* [Task details] Please give nothing except the number of lines in the records below that include the word "axis".

Stored data entries:
Computed values

* Ca2RhIr4B4 (Fmmm, #69): DFT (r2SCAN) 3d-projected local density of states at the Fermi level per eV per calcium atom 0.17, 4d-projected local density of states at the Fermi level per eV per rhodium atom 0.35, 5d-projected local density of states at the Fermi level per eV per iridium atom 0.40, 2p-projected local density of states at the Fermi level per eV per boron atom 0.33
* C9H11N3O2S (Cc, #9): r²SCAN+rVV10 EFG tensor eigenvalue Vzz for S 21.8 ×10²¹ V/m², electric field gradient asymmetry η at the sulfur nucleus 0.61, absolute value of eQV_zz/h at the sulfur nucleus 36.5 MHz, max. NQR freq. (S) 19.4 MHz
* C8H13NO3S (P21, #4): r²SCAN+rVV10 elastic constant C44 8.3 GPa, elastic constant C55 7.4 GPa, elastic constant C66 12.9 GPa, elastic constant C15 0.4 GPa, elastic constant C25 -0.6 GPa, elastic constant C35 -1.4 GPa
* Sr5Ge2Bi2 (Cmce): r²SCAN+rVV10 maximum spin moment within an atomic sphere 0.15 μ_B, energy change from the most favourable altermagnetic order to the most favourable competing order -6.7 meV per magnetic atom
* strontium metaantimonate (SrSb2O6) (P63/mcm, #193), 121Sb Mössbauer spectrum: DFT (r2SCAN) δ(Sb) relative to InSb 8.00 mm/s, signed quadrupole coupling constant (QCC) of Sb -1.73 mm/s, EFG tensor eigenvalue Vzz for Sb 3.95 ×10²¹ V/m², electric field gradient asymmetry η at the antimony nucleus 0.00
* Sc3NbCo4 (I4/mmm, #139): DFT (r2SCAN) average imaginary part of the interband relative permittivity (800–2500 nm) 21
* C18H12BeN2O2S2 (Aea2, #41): hybrid DFT (HSE06) calculated Eg^dir 3.19 eV, bandgap calculated with spin–orbit coupling (SOC) 3.11 eV
* La3BiO7 (Cmcm, #63): DFT (r2SCAN) electron effective mass me* along the b direction 0.74 m₀, c-axis electron effective mass 0.96 m₀, effective mass of electrons along the crystallographic a axis 1.0 m₀
* Cu2ScSb2O4Se2 (I4/mmm): r²SCAN+rVV10 modulus of elasticity in shear 50.4 GPa, Young's modulus 125 GPa, transverse contraction ratio 0.25, volumetric mass density 6.42 g/cm3, bulk modulus B 76.1 GPa, Ranganathan–Ostoja-Starzewski anisotropy index 0.98
* Pd6Cu2Ga (Fmmm): DFT (r2SCAN) ωp 5.77 eV, rms Fermi velocity ⟨v_F²⟩^(1/2) 6.71 ×10⁵ m/s, ρ0λ product 10.8 ×10⁻¹⁶ Ω m², min. plasma freq. 5.65 eV, largest principal value of ωp 5.86 eV, ρλ along the most favorable axis 10.5 ×10⁻¹⁶ Ω m²
* Ti3MoN4 (Pm-3m, #221): DFT (r2SCAN) 3d-projected local density of states at the Fermi level per eV per titanium atom 0.68, 4d-projected local density of states at the Fermi level per eV per molybdenum atom 1.59, 2p-projected local density of states at the Fermi level per eV per nitrogen atom 0.18
* AgCuPuS3 (P-1): DFT (r2SCAN) magnitude of the spin contribution to the copper magnetic moment in the presence of SOC 0.19 μ_B, magnitude of the spin contribution to the plutonium magnetic moment in the presence of SOC 4.05 μ_B, magnitude of the spin contribution to the sulfur magnetic moment in the presence of SOC 0.10 μ_B, net spin magnetisation including spin-orbit coupling 3.86 μB per formula unit
* Mg3MnO4 (Pmmm): r²SCAN+U conduction-band effective mass 0.36 m₀
* C15 ScFe2: DFT (r2SCAN) dNN(Fe–Fe) 2.49 Å, Sc–Fe nearest-neighbor distance 2.92 Å
* Mg2Co3CrS8 (R-3m, #166): DFT (r2SCAN) calculated Eg^dir 1.15 eV
* Y3Ni8Al (R3m, #160): DFT (r2SCAN) lightness (L*) 79, a* coordinate in CIELAB color space 1, b* value 4, C*ab 4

* [Solution below] 2